▸ **Your goal**: There is one span to output from the data below: the lines starting at the line with "Q: What does HSE06 hybrid DFT give for a neutral Pd" and ending at the line with "Answer: formation energy E_f 4.77 eV". Output it exactly, ends included, nothing more.

Stored data:
>>>>>

Computed values

Task: estimate the GGA-PBEsol result for a neutral Y-on-Pd antisite (4-fold site) in tetragonal Y₂Pd₃CuGa₄ (#115) (30-atom supercell, referenced to the pure elements).
Answer: formation energy E_f 1.64 eV

Q: What does HSE06 hybrid DFT give for a neutral Hg vacancy (site 3 of 3) in Cd2Hg3STe4 (Cm) (30-atom cell, from the pure elements) (remark: doubtful: it includes the strain energy of another functional's geometry)?
A: The formation energy E_f is 2.17 eV.

Q: What does optPBE-vdW give for a neutral Ca-on-Ag antisite in Ca2Ag (Pnma) (24-atom cell, Ca-rich) (remark: doubtful: it includes the strain energy of another functional's geometry)?
A: The formation energy E_f is 0.89 eV.

Q: What does HSE06 hybrid DFT give for a neutral Pd vacancy in orthorhombic PdAu₅In₂ (#55) (32-atom supercell, referenced to the pure elements) (remark: doubtful: it includes the strain energy of another functional's geometry)?
A: The formation energy E_f is 1.11 eV.

Q: What does r2SCAN meta-GGA give for a neutral Pt vacancy (site 3 of 4) in monoclinic Y₃Pt₈Cu (#8) (36-atom supercell, referenced to the pure elements) (remark: doubtful: it includes the strain energy of another functional's geometry)?
A: The formation energy E_f is 2.06 eV.

Task: estimate the vdW-DF2 result for a neutral Zn vacancy in orthorhombic Mg₃ZnO₄ (#44) (32-atom supercell, referenced to the pure elements) (remark: doubtful: it includes the strain energy of another functional's geometry).
Answer: formation energy E_f 4.77 eV

Task: estimate the GGA-PBEsol result for a neutral Ge vacancy (site 3 of 9) in Sn7Ge9 (Cm) (48-atom cell, Sn-rich) (remark: doubtful: a label or description may not fit the structure that was computed).
Answer: formation energy E_f 0.28 eV

Task: estimate the DFT-LDA result for a neutral Ge vacancy (site 6 of 6) in SnGe6Si (Cm) (32-atom cell, from the pure elements).
Answer: formation energy E_f 2.48 eV

Task: estimate the HSE06 hybrid DFT result for a neutral Pd-on-Ca antisite in tetragonal Ca₂RhPdN (#123) (40-atom supercell, referenced to the pure elements) (remark: doubtful: it includes the strain energy of another functional's geometry).
Answer: formation energy E_f 1.95 eV

Task: estimate the GGA-PBEsol result for a neutral Sn vacancy in rhombohedral LiSnAs (#166) (24-atom supercell, referenced to the pure elements) (remark: doubtful).
Answer: formation energy E_f 1.56 eV

Q: What does r2SCAN meta-GGA give for a neutral O vacancy (site 1 of 3) in Pb3Mn3P2TeO14 (P321) (46-atom cell, from the pure elements) (remark: not the ground state)?
A: The formation energy E_f is 4.48 eV.

Q: What does r²SCAN+SOC give for a neutral Se vacancy (site 1 of 2) in orthorhombic Pb₇Se₄Te₃ (#71) (28-atom supercell, referenced to the pure elements) (remark: doubtful: it includes the strain energy of another functional's geometry)?
A: The formation energy E_f is 2.31 eV.

Q: What does PET-MAD-S 1.6 (machine-learned potential) give for a neutral Te vacancy (next to 1 Mo and 2 Ta) in monoclinic TaMo₃Se₆Te₂ (#8) (24-atom supercell, referenced to the pure elements) (remark: doubtful: it includes the strain energy of another functional's geometry)?
A: The formation energy E_f is 2.39 eV.

Task: estimate the r2SCAN meta-GGA result for a neutral Ca-on-Sn antisite in Ca3Sn (P63/mmc) (24-atom cell, Sn-rich).
Answer: formation energy E_f 4.90 eV

Q: What does HSE06 hybrid DFT give for a neutral Ag vacancy (site 1 of 2) in Ag2PbSnCl6 (R3) (30-atom cell, from the pure elements)?
A: The formation energy E_f is 1.05 eV.

Task: estimate the r2SCAN meta-GGA result for a neutral Cr vacancy (site 3 of 3) in trigonal CrHfCN (#156) (48-atom supercell, referenced to the pure elements).
Answer: formation energy E_f 4.19 eV

Task: estimate the r2SCAN meta-GGA result for a neutral Sr vacancy in tetragonal BaSrFe₂O₆ (#123) (40-atom supercell, referenced to the pure elements).
Answer: formation energy E_f 9.47 eV

Task: estimate the vdW-DF-C09 result for a neutral Pd vacancy (site 2 of 4) in tetragonal Ta₂CrPd₉ (#123) (24-atom supercell, referenced to the pure elements) (remark: doubtful: it includes the strain energy of another functional's geometry).
Answer: formation energy E_f 2.70 eV

Q: What does HSE06 hybrid DFT give for a neutral Zn vacancy in monoclinic CaAg₈Zn₄ (#12) (26-atom supercell, referenced to the pure elements) (remark: doubtful: it includes the strain energy of another functional's geometry)?
A: The formation energy E_f is 0.82 eV.

Task: estimate the r²SCAN+SOC result for a neutral Cu vacancy (next to 8 Al and 3 Pt) in PtNiCu2Al6 (P3m1) (30-atom cell, from the pure elements).
Answer: formation energy E_f 0.79 eV

Q: What does HSE06 hybrid DFT give for a neutral Cu vacancy (next to 11 Cu and 1 P) in tetragonal Cu₈P (#139) (27-site supercell, μ_P at the P-rich limit) (remark: doubtful: it includes the strain energy of another functional's geometry)?
A: The formation energy E_f is 0.96 eV.

Q: What does DFT-LDA give for a neutral Sr vacancy in Sr2PtH6 (Cmce) (36-atom cell, from the pure elements) (remark: doubtful: it includes the strain energy of another functional's geometry)?
A: The formation energy E_f is 6.84 eV.

Task: estimate the SevenNet-l3i5 (machine-learned potential) result for a neutral Cd vacancy in tetragonal Mg₂CdZnO₄ (#123) (32-atom supercell, referenced to the pure elements).
Answer: formation energy E_f 2.89 eV

Task: estimate the r²SCAN+D3(BJ)-ATM result for a neutral Se vacancy (site 3 of 6) in triclinic HgZn₅Se₆ (#1) (24-atom supercell, referenced to the pure elements).
Answer: formation energy E_f 1.76 eV

Task: estimate the r2SCAN meta-GGA result for a neutral H interstitial in Rb4KI5 (Immm) (30-atom cell, from the pure elements).
Answer: formation energy E_f 2.11 eV

Task: estimate the r2SCAN meta-GGA result for a neutral Ir-on-Y antisite in cubic YIrZn₄ (#216) (24-atom supercell, referenced to the pure elements) (remark: doubtful).
Answer: formation energy E_f 3.78 eV

Q: What does HSE06 hybrid DFT give for a neutral O vacancy (next to 2 Ni and 1 Te) in triclinic NiTeO₄ (#2) (36-atom supercell, referenced to the pure elements) (remark: doubtful: it includes the strain energy of another functional's geometry)?
A: The formation energy E_f is 1.35 eV.

Task: estimate the HSE06 hybrid DFT result for a neutral Na vacancy in NaAgIn2Te4 (I-4) (32-atom cell, from the pure elements) (remark: doubtful: it includes the strain energy of another functional's geometry).
Answer: formation energy E_f 2.83 eV

Q: What does r²SCAN+rVV10 give for a neutral Mg vacancy (13-fold site) in hexagonal Mg₆YAg₄ (#187) (33-atom supercell, referenced to the pure elements) (remark: doubtful: it includes the strain energy of another functional's geometry)?
A: The formation energy E_f is 1.38 eV.

Task: estimate the r2SCAN meta-GGA result for a neutral Nb vacancy (site 1 of 2) in monoclinic TaNbAsP (#9) (32-atom supercell, referenced to the pure elements).
Answer: formation energy E_f 4.14 eV

Q: What does SevenNet-0 (machine-learned potential) give for a neutral Ni vacancy in tetragonal NiAuIn₄ (#123) (24-atom supercell, referenced to the pure elements)?
A: The formation energy E_f is 0.64 eV.

Q: What does AM05 give for a neutral Mg-on-Ag antisite (next to 6 Ag and 6 Ga) in monoclinic MgAg₅Ga₆ (#12) (36-atom supercell, referenced to the pure elements) (remark: doubtful: it includes the strain energy of another functional's geometry)?
A: The formation energy E_f is -0.31 eV.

<<<<<

▸ **Task response**:
Q: What does HSE06 hybrid DFT give for a neutral Pd vacancy in orthorhombic PdAu₅In₂ (#55) (32-atom supercell, referenced to the pure elements) (remark: doubtful: it includes the strain energy of another functional's geometry)?
A: The formation energy E_f is 1.11 eV.

Q: What does r2SCAN meta-GGA give for a neutral Pt vacancy (site 3 of 4) in monoclinic Y₃Pt₈Cu (#8) (36-atom supercell, referenced to the pure elements) (remark: doubtful: it includes the strain energy of another functional's geometry)?
A: The formation energy E_f is 2.06 eV.

Task: estimate the vdW-DF2 result for a neutral Zn vacancy in orthorhombic Mg₃ZnO₄ (#44) (32-atom supercell, referenced to the pure elements) (remark: doubtful: it includes the strain energy of another functional's geometry).
Answer: formation energy E_f 4.77 eV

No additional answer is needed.